Task requirements
Please repeat exactly the lines below from the one containing "SOGGA11 gives a" down to the one containing "AM05 gives a neutral", both included, and nothing else.
==== Listed entries
rVV10 gives a vanadium dopant on a hafnium site (site 1 of 2) in monoclinic Hf3SnS8 in P2/m (1/6 substitution) a total spin magnetic moment of the cell of 1 Bohr magnetons and a highest spin moment of any atom of 0.880 Bohr magnetons.
EV93 gives a chromium dopant on an iron site (CrFe) in rhombohedral LiLa2FeO6 in R-3 (1/4 substitution) (remark: not the ground state) a total spin magnetic moment of the cell of 9.97 Bohr magnetons and a highest spin moment of any atom of 2.390 Bohr magnetons.
SOGGA11 gives a neutral magnesium monovacancy (VMg) (next to 3 S and 1 Se) in monoclinic Mg2Zn3S4Se in Cm (supercell of 30 atoms) (remark: doubtful) a total spin magnetic moment of the cell of 0.001 Bohr magnetons.
DFT-r2SCAN predicts that a niobium dopant on a magnesium site (NbMg) (site 2 of 2) in trigonal magnesium orthosilicate in P-3m1 (1/12 substitution) has a total spin magnetic moment of the cell of 3 Bohr magnetons and a highest spin moment of any atom of 1.706 Bohr magnetons.
optB88-vdW predicts that a neutral N vacancy (site 1 of 3) in BaFeN3 in P-1 (30-atom cell) (remark: doubtful) has a total spin magnetic moment of the cell of 1.005 Bohr magnetons and a highest spin moment of any atom of 1.192 Bohr magnetons.
DFT-r2SCAN gives a platinum dopant on a mercury site (PtHg) in tiemannite (mercuric selenide) (1/16 substitution) (remark: doubtful: the moment doesn't fit the electron count, so bands are partly filled on this k-mesh) a total spin magnetic moment of the cell of 0.963 Bohr magnetons and a highest spin moment of any atom of 0.378 Bohr magnetons.
TASK gives Fe substituting for B in Mg3BN3 in P4/mmm (1 in 8) a total spin magnetic moment of the cell of 1 Bohr magnetons and a highest spin moment of any atom of 2.762 Bohr magnetons.
AM05 gives a neutral indium monovacancy (VIn) (site 4 of 4) in monoclinic In4GaAs5 in Cm (supercell of 30 atoms) (remark: doubtful) a total spin magnetic moment of the cell of 0.961 Bohr magnetons.
DFT (LDA) gives a cadmium dopant on a manganese site (CdMn) (next to 4 Br and 2 S) in monoclinic MnBiS2Br in C2/m (1/6 substitution) (remark: not the ground state) a total spin magnetic moment of the cell of 25 Bohr magnetons and a highest spin moment of any atom of 4.266 Bohr magnetons.
AM05 gives a silicon dopant on a nickel site (SiNi) in trirutile nickel tantalate (1/4 substitution) a total spin magnetic moment of the cell of 4 Bohr magnetons and a highest spin moment of any atom of 1.317 Bohr magnetons.
DFT-r2SCAN gives a neutral K interstitial in K2ZrF6 in C2/c (54-atom cell) a total spin magnetic moment of the cell of 1 Bohr magnetons and a highest spin moment of any atom of 0.345 Bohr magnetons.
DFT (LDA) gives an arsenic dopant on a tellurium site (AsTe) (site 2 of 3) in monoclinic Cd4HgSe2Te3 in Cm (1/9 substitution) (remark: doubtful) a total spin magnetic moment of the cell of 0.495 Bohr magnetons and a highest spin moment of any atom of 0.049 Bohr magnetons.
r2SCAN+rVV10 predicts that a cobalt dopant on an aluminum site (CoAl) in monoclinic WAlO4 in C2/m (25% Co substitution) (remark: doubtful: the moment doesn't fit the electron count, so bands are partly filled on this k-mesh) has a total spin magnetic moment of the cell of 2.5 Bohr magnetons and a highest spin moment of any atom of 2.392 Bohr magnetons.
DFT-r2SCAN predicts that a neutral chromium monovacancy (VCr) in rhombohedral Nb2CrFe3 in R-3m (supercell of 24 atoms) (remark: doubtful: two programs disagree under PBEsol) has a total spin magnetic moment of the cell of 19.01 Bohr magnetons.
r2SCAN+D3(BJ) gives a phosphorus dopant on a sulfur site (PS) (6-fold site) in orthorhombic RbKAu2S2 in Amm2 (1/8 substitution) a total spin magnetic moment of the cell of 1 Bohr magnetons and a highest spin moment of any atom of 0.358 Bohr magnetons.
DFT (LDA) predicts that Au substituting for Sn in rutile SnO2 in P42/mnm (1 in 8) (remark: doubtful) has a total spin magnetic moment of the cell of 0.469 Bohr magnetons and a highest spin moment of any atom of 0.185 Bohr magnetons.
DFT-r2SCAN predicts that Na substituting for Sn in Sn6SiO8 in I-4m2 (1 in 12) (remark: doubtful: the moment doesn't fit the electron count, so bands are partly filled on this k-mesh) has a total spin magnetic moment of the cell of 0.776 Bohr magnetons and a highest spin moment of any atom of 0.065 Bohr magnetons.
DFT-PBEsol gives a neutral fluorine monovacancy (VF) (site 5 of 6) in a sheet of MnAs2F12 (supercell of 45 atoms) a total spin magnetic moment of the cell of 14 Bohr magnetons and a highest spin moment of any atom of 4.297 Bohr magnetons.
vdW-DF2 gives P substituting for O (site 4 of 4) in SrVSi2O7 in Cmcm (1 in 28) a total spin magnetic moment of the cell of 3 Bohr magnetons and a highest spin moment of any atom of 0.959 Bohr magnetons.
DFT-r2SCAN predicts that a germanium dopant on a nitrogen site (GeN) in tetragonal BeCN2 in I-42d (1/24 substitution) has a total spin magnetic moment of the cell of 1 Bohr magnetons and a highest spin moment of any atom of 0.081 Bohr magnetons.
GAM predicts that a lithium dopant on an aluminum site (LiAl) (site 2 of 2) in rhombohedral aluminium carbide (1/16 substitution) (remark: doubtful: the moment doesn't fit the electron count, so bands are partly filled on this k-mesh) has a total spin magnetic moment of the cell of 0.775 Bohr magnetons and a highest spin moment of any atom of 0.204 Bohr magnetons.
DFT-r2SCAN predicts that Al substituting for W in NiWO4 in P2/c (12.5% Al) (remark: not the ground state; doubtful) has a total spin magnetic moment of the cell of 17 Bohr magnetons.
HISS predicts that a chlorine dopant on an oxygen site (ClO) in tetragonal plutonium oxyfluoride in P4/nmm (1/8 substitution) has a total spin magnetic moment of the cell of 41 Bohr magnetons and a highest spin moment of any atom of 4.402 Bohr magnetons.
PBEsol+D3(BJ) gives a neutral nitrogen monovacancy (VN) in trigonal MgBe2N2 in P-3m1 (supercell of 45 atoms) a total spin magnetic moment of the cell of 1 Bohr magnetons and a highest spin moment of any atom of 0.046 Bohr magnetons.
========
Solution for this task
SOGGA11 gives a neutral magnesium monovacancy (VMg) (next to 3 S and 1 Se) in monoclinic Mg2Zn3S4Se in Cm (supercell of 30 atoms) (remark: doubtful) a total spin magnetic moment of the cell of 0.001 Bohr magnetons.
DFT-r2SCAN predicts that a niobium dopant on a magnesium site (NbMg) (site 2 of 2) in trigonal magnesium orthosilicate in P-3m1 (1/12 substitution) has a total spin magnetic moment of the cell of 3 Bohr magnetons and a highest spin moment of any atom of 1.706 Bohr magnetons.
optB88-vdW predicts that a neutral N vacancy (site 1 of 3) in BaFeN3 in P-1 (30-atom cell) (remark: doubtful) has a total spin magnetic moment of the cell of 1.005 Bohr magnetons and a highest spin moment of any atom of 1.192 Bohr magnetons.
DFT-r2SCAN gives a platinum dopant on a mercury site (PtHg) in tiemannite (mercuric selenide) (1/16 substitution) (remark: doubtful: the moment doesn't fit the electron count, so bands are partly filled on this k-mesh) a total spin magnetic moment of the cell of 0.963 Bohr magnetons and a highest spin moment of any atom of 0.378 Bohr magnetons.
TASK gives Fe substituting for B in Mg3BN3 in P4/mmm (1 in 8) a total spin magnetic moment of the cell of 1 Bohr magnetons and a highest spin moment of any atom of 2.762 Bohr magnetons.
AM05 gives a neutral indium monovacancy (VIn) (site 4 of 4) in monoclinic In4GaAs5 in Cm (supercell of 30 atoms) (remark: doubtful) a total spin magnetic moment of the cell of 0.961 Bohr magnetons.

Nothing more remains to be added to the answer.